Task statement:
Reproduce exactly, from the data that follows, the line with "A: The E_f is -0.73 eV per atom.", the line with "14 Å³ per atom |", and every line that lies between them.

Data to examine:
DFT results

With optB88-vdW, we obtain for monoclinic HfZrS₂Se₂ (space group No. 8) a calculated smallest direct gap of 0.632 eV.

Simulation summary

At the PBE0 level, Cs2 S3 Sn1 in C2/m shows a magnetic moment per atom of 0.00 μB/atom.
At the r²SCAN+U level, lithium nickel borate in C2/c shows a magnetic moment per atom of 0.00 μB/atom.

Calculated properties

Q: What does WC give for BeCdSSe (space group Pmc2₁, #26)?
A: The calculated lowest direct bandgap is 1.802 eV.

Q: What does HSE06 hybrid DFT give for Tl₂TaSI₅ (space group I4mm, #107)?
A: The E_f is -0.73 eV per atom.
Computed values

| Crystal | Symmetry | Case | Method | Result |
|---|---|---|---|---|
| Zn2Mg2Sr | I4/mmm, No. 139 | - | HSE06 | lowest optical phonon at the zone centre (negative if imaginary) 96.49 cm⁻¹ |
| Sn5SiC4 | R3m, No. 160 | pressure: 8 GPa | r2SCAN+rVV10 | volume 16 Å³ per atom |
| Rh5Pd3Mo | Imm2, No. 44 | - | r2SCAN | volume 14 Å³ per atom |
| Ni5Pt3 | I-4m2, No. 119 | lattice fixed to that of Pt3Pd5 | PBEsol | density of states within about 0.2 eV of the Fermi level 1.757 states/eV per atom; spin polarisation near the Fermi level -79.26 %; largest spin moment on one atom 0.845 μB |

Task output:
A: The E_f is -0.73 eV per atom.
Computed values

| Crystal | Symmetry | Case | Method | Result |
|---|---|---|---|---|
| Zn2Mg2Sr | I4/mmm, No. 139 | - | HSE06 | lowest optical phonon at the zone centre (negative if imaginary) 96.49 cm⁻¹ |
| Sn5SiC4 | R3m, No. 160 | pressure: 8 GPa | r2SCAN+rVV10 | volume 16 Å³ per atom |
| Rh5Pd3Mo | Imm2, No. 44 | - | r2SCAN | volume 14 Å³ per atom |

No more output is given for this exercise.